* _Exercise instructions_
For the data below, give again exactly the lines from the one containing "Se0.68As0.26Sb0.06 glass; -;" through the one containing "Fm-3m Ag (110)/P42/mnm", both ends included, and no others.

* _Supplied information_

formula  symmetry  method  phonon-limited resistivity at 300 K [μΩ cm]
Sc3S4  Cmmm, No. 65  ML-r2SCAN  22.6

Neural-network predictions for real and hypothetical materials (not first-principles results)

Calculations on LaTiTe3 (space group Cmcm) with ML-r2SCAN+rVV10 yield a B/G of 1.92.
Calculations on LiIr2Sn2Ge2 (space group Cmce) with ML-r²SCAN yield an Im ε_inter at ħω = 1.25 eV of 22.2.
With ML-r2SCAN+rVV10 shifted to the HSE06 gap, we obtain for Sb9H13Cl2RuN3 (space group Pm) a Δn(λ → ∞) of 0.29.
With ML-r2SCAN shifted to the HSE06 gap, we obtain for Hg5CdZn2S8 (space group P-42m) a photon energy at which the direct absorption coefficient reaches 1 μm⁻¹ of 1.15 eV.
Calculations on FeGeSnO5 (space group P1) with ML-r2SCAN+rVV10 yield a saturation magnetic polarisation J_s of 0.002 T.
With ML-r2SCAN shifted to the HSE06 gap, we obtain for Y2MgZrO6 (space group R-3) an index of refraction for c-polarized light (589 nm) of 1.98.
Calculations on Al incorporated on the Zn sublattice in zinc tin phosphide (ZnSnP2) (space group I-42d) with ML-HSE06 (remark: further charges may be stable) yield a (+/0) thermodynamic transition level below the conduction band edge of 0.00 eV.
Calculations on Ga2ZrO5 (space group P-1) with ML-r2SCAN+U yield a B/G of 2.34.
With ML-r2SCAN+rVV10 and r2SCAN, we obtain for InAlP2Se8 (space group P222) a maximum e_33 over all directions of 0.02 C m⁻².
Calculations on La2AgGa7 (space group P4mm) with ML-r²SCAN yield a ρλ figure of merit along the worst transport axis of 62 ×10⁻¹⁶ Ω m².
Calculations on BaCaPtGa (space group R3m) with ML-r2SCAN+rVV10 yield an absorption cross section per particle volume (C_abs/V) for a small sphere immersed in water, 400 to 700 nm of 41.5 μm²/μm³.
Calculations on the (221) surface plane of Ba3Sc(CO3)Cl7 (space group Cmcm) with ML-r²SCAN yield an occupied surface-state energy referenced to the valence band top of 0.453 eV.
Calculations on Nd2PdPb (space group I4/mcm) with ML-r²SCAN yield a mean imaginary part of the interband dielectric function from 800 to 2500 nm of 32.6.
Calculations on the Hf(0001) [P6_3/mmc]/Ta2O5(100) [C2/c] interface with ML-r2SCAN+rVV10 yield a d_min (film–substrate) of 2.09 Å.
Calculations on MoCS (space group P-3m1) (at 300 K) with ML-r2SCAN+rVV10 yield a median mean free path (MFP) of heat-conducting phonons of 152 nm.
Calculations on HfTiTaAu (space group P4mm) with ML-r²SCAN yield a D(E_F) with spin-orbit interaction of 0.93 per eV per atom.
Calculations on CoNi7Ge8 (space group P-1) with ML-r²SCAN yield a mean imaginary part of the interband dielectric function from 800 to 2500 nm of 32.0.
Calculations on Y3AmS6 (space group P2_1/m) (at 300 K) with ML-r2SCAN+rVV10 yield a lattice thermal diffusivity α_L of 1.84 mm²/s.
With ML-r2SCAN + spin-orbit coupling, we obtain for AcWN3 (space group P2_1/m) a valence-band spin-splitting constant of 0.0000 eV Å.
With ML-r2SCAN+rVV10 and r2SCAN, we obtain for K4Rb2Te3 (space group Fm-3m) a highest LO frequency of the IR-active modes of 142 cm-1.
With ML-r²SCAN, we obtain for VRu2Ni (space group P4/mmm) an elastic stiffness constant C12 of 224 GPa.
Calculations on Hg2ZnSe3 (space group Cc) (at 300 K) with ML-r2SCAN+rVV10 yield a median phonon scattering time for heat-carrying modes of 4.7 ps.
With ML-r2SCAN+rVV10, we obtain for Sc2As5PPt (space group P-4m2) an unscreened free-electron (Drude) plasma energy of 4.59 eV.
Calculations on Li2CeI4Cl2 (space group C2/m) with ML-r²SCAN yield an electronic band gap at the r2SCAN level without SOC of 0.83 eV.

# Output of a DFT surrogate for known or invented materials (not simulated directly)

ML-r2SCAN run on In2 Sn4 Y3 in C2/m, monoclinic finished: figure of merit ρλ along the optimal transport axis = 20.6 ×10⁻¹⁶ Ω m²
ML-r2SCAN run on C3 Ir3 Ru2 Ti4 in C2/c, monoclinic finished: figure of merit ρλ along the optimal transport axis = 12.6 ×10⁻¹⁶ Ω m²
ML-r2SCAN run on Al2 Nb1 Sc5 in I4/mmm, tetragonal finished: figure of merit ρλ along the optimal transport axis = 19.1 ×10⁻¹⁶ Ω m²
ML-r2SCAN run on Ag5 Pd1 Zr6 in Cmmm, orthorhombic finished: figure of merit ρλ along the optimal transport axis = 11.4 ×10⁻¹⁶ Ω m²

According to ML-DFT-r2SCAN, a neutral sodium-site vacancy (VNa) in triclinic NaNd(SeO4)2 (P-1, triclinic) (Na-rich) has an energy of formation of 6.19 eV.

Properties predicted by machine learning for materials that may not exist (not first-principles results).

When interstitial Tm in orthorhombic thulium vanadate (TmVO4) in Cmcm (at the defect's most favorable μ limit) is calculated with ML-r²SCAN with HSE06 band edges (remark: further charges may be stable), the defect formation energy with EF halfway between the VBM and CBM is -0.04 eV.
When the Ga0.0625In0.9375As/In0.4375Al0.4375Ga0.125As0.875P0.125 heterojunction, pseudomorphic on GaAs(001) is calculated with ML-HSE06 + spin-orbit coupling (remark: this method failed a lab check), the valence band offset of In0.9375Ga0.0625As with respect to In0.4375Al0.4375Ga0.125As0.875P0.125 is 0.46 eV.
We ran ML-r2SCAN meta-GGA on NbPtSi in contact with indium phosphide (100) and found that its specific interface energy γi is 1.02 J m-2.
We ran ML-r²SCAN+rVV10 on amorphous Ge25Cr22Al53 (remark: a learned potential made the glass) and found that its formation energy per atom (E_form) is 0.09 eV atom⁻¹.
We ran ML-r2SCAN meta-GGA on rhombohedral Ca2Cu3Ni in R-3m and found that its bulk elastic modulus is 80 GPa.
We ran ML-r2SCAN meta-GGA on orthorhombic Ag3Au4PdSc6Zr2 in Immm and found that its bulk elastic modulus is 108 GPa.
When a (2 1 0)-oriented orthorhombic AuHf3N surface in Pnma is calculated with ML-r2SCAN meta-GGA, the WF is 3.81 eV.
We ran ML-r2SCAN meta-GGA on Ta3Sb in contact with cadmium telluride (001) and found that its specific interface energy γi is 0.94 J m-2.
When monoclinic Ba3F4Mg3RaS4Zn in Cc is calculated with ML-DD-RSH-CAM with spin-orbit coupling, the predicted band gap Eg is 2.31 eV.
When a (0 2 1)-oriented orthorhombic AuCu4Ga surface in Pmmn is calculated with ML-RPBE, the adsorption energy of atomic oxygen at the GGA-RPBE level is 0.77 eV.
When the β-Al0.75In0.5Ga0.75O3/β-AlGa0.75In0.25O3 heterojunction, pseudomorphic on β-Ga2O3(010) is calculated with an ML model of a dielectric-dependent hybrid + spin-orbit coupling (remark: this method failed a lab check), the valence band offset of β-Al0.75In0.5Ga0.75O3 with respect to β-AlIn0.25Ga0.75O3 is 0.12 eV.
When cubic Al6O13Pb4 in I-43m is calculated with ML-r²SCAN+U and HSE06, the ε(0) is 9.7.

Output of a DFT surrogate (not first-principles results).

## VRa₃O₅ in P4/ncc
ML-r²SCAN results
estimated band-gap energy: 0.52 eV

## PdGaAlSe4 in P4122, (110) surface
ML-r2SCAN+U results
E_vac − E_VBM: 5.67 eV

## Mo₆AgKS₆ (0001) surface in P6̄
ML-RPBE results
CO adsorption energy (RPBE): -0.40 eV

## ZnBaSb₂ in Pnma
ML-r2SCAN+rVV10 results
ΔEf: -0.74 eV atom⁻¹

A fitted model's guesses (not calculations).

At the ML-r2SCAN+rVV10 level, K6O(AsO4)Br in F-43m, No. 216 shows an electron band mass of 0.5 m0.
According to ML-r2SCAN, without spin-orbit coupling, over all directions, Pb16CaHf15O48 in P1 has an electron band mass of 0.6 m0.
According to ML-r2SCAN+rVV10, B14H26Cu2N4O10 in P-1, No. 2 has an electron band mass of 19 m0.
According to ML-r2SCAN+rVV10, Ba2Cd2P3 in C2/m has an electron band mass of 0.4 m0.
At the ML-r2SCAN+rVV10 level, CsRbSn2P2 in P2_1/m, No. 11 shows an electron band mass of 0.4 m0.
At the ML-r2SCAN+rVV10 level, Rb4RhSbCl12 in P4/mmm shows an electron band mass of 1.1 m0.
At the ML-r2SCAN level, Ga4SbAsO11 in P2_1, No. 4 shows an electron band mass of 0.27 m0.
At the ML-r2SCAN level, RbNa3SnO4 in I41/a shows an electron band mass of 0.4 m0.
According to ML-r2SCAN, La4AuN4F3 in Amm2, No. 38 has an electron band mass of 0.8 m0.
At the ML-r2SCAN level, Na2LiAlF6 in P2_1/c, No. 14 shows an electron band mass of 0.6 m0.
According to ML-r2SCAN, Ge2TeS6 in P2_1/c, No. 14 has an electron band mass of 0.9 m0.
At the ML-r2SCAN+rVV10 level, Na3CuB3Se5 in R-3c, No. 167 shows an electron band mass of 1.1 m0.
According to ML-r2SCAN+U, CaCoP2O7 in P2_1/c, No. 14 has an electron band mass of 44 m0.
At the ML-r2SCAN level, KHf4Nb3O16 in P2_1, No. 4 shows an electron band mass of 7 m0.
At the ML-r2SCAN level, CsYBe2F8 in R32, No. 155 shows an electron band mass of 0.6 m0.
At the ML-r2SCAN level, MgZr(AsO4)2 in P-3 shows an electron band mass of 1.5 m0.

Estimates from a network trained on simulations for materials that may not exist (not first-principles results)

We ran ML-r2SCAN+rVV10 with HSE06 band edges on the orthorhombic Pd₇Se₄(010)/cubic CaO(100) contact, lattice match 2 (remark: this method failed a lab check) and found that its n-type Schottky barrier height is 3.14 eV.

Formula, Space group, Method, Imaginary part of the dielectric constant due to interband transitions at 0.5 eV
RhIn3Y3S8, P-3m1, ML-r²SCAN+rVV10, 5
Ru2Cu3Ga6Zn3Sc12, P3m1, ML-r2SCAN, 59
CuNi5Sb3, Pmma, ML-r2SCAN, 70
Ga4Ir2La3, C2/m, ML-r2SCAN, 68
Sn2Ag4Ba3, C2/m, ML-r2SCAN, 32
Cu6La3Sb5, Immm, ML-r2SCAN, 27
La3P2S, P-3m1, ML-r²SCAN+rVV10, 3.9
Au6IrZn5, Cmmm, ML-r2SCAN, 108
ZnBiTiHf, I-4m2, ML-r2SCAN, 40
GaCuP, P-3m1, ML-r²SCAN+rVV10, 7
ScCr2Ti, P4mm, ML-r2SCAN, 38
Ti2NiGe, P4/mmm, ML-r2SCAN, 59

--

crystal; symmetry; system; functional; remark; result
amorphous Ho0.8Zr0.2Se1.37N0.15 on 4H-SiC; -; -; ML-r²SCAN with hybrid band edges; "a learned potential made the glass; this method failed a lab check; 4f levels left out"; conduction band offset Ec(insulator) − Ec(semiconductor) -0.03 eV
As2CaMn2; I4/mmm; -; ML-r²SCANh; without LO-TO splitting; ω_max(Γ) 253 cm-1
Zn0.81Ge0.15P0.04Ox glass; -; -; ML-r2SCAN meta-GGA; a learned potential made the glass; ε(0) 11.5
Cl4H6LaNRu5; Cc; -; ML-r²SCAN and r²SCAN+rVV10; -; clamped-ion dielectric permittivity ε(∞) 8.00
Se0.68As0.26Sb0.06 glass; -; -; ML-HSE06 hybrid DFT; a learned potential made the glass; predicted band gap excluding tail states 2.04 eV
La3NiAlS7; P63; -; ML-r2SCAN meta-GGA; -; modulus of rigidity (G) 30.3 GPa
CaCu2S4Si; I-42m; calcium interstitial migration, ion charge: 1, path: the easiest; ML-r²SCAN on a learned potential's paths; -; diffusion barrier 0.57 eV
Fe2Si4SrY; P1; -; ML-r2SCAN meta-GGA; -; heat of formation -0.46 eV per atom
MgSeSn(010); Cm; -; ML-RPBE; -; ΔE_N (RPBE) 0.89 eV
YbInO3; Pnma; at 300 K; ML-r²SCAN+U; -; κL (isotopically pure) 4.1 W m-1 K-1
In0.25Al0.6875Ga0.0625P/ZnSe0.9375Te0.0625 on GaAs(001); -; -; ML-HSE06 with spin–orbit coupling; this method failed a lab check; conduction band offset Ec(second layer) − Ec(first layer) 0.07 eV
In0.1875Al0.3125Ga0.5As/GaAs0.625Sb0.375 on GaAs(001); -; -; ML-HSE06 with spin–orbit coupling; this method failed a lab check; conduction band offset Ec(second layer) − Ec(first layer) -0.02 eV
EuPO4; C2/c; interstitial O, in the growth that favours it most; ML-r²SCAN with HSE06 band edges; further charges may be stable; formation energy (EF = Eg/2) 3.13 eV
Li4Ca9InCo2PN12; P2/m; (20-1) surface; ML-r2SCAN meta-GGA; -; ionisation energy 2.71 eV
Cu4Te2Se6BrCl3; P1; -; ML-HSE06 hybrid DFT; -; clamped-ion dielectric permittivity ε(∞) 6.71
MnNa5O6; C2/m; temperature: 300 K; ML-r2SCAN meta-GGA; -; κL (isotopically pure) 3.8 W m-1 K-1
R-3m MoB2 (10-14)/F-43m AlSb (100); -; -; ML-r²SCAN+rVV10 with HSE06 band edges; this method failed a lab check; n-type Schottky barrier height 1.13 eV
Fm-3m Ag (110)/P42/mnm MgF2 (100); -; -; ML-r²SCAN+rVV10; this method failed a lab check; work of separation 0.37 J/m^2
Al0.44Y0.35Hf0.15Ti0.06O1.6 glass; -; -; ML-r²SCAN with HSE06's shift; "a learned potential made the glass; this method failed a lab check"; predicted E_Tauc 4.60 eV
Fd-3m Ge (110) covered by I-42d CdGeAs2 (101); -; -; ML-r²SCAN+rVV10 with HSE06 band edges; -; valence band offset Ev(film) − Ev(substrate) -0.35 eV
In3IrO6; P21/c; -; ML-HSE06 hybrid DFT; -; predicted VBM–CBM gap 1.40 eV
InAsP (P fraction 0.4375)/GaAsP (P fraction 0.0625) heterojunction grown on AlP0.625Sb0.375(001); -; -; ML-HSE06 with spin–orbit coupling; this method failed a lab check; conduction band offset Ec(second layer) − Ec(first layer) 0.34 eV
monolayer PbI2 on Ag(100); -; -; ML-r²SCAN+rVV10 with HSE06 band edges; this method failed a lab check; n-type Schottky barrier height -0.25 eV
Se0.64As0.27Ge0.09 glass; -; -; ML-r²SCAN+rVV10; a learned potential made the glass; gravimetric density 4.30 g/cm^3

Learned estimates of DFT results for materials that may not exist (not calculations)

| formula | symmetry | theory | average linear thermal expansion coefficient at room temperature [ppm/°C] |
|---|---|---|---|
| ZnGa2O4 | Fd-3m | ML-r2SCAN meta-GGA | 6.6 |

==

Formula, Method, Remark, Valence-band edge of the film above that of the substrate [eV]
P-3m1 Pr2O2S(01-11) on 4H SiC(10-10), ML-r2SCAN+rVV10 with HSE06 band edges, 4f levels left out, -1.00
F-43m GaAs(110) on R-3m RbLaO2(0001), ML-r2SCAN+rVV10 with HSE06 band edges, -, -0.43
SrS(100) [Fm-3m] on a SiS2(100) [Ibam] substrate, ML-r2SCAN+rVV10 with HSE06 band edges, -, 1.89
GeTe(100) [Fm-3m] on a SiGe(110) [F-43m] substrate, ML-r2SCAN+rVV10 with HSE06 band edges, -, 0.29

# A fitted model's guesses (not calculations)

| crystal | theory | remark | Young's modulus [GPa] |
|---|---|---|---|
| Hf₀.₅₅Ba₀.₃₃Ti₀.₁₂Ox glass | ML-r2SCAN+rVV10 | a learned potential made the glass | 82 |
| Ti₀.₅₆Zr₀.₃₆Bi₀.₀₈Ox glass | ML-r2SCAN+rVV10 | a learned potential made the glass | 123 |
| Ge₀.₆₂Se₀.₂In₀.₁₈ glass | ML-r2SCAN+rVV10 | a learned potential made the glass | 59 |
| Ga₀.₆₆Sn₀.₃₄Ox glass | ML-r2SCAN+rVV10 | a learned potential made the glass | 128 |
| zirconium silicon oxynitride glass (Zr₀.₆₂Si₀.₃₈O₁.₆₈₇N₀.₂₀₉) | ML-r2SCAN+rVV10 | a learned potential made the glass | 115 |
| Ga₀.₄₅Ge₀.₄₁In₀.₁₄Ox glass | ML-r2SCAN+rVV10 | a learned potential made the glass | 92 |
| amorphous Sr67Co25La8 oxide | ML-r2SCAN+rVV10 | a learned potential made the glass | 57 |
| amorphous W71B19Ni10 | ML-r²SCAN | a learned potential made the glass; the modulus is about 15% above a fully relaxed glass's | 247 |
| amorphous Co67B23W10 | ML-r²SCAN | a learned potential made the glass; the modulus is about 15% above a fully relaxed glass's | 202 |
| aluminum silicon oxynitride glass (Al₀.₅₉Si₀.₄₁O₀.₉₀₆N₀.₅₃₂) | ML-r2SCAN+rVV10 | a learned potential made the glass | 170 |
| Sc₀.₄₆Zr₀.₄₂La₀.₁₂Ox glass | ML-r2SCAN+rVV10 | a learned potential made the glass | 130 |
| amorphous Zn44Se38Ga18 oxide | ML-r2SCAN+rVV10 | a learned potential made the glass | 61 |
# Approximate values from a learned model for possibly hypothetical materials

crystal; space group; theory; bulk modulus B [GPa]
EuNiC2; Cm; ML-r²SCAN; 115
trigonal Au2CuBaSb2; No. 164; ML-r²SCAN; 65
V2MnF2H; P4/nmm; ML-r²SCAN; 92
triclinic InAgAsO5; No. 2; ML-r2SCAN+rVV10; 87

* _Result_
Se0.68As0.26Sb0.06 glass; -; -; ML-HSE06 hybrid DFT; a learned potential made the glass; predicted band gap excluding tail states 2.04 eV
La3NiAlS7; P63; -; ML-r2SCAN meta-GGA; -; modulus of rigidity (G) 30.3 GPa
CaCu2S4Si; I-42m; calcium interstitial migration, ion charge: 1, path: the easiest; ML-r²SCAN on a learned potential's paths; -; diffusion barrier 0.57 eV
Fe2Si4SrY; P1; -; ML-r2SCAN meta-GGA; -; heat of formation -0.46 eV per atom
MgSeSn(010); Cm; -; ML-RPBE; -; ΔE_N (RPBE) 0.89 eV
YbInO3; Pnma; at 300 K; ML-r²SCAN+U; -; κL (isotopically pure) 4.1 W m-1 K-1
In0.25Al0.6875Ga0.0625P/ZnSe0.9375Te0.0625 on GaAs(001); -; -; ML-HSE06 with spin–orbit coupling; this method failed a lab check; conduction band offset Ec(second layer) − Ec(first layer) 0.07 eV
In0.1875Al0.3125Ga0.5As/GaAs0.625Sb0.375 on GaAs(001); -; -; ML-HSE06 with spin–orbit coupling; this method failed a lab check; conduction band offset Ec(second layer) − Ec(first layer) -0.02 eV
EuPO4; C2/c; interstitial O, in the growth that favours it most; ML-r²SCAN with HSE06 band edges; further charges may be stable; formation energy (EF = Eg/2) 3.13 eV
Li4Ca9InCo2PN12; P2/m; (20-1) surface; ML-r2SCAN meta-GGA; -; ionisation energy 2.71 eV
Cu4Te2Se6BrCl3; P1; -; ML-HSE06 hybrid DFT; -; clamped-ion dielectric permittivity ε(∞) 6.71
MnNa5O6; C2/m; temperature: 300 K; ML-r2SCAN meta-GGA; -; κL (isotopically pure) 3.8 W m-1 K-1
R-3m MoB2 (10-14)/F-43m AlSb (100); -; -; ML-r²SCAN+rVV10 with HSE06 band edges; this method failed a lab check; n-type Schottky barrier height 1.13 eV
Fm-3m Ag (110)/P42/mnm MgF2 (100); -; -; ML-r²SCAN+rVV10; this method failed a lab check; work of separation 0.37 J/m^2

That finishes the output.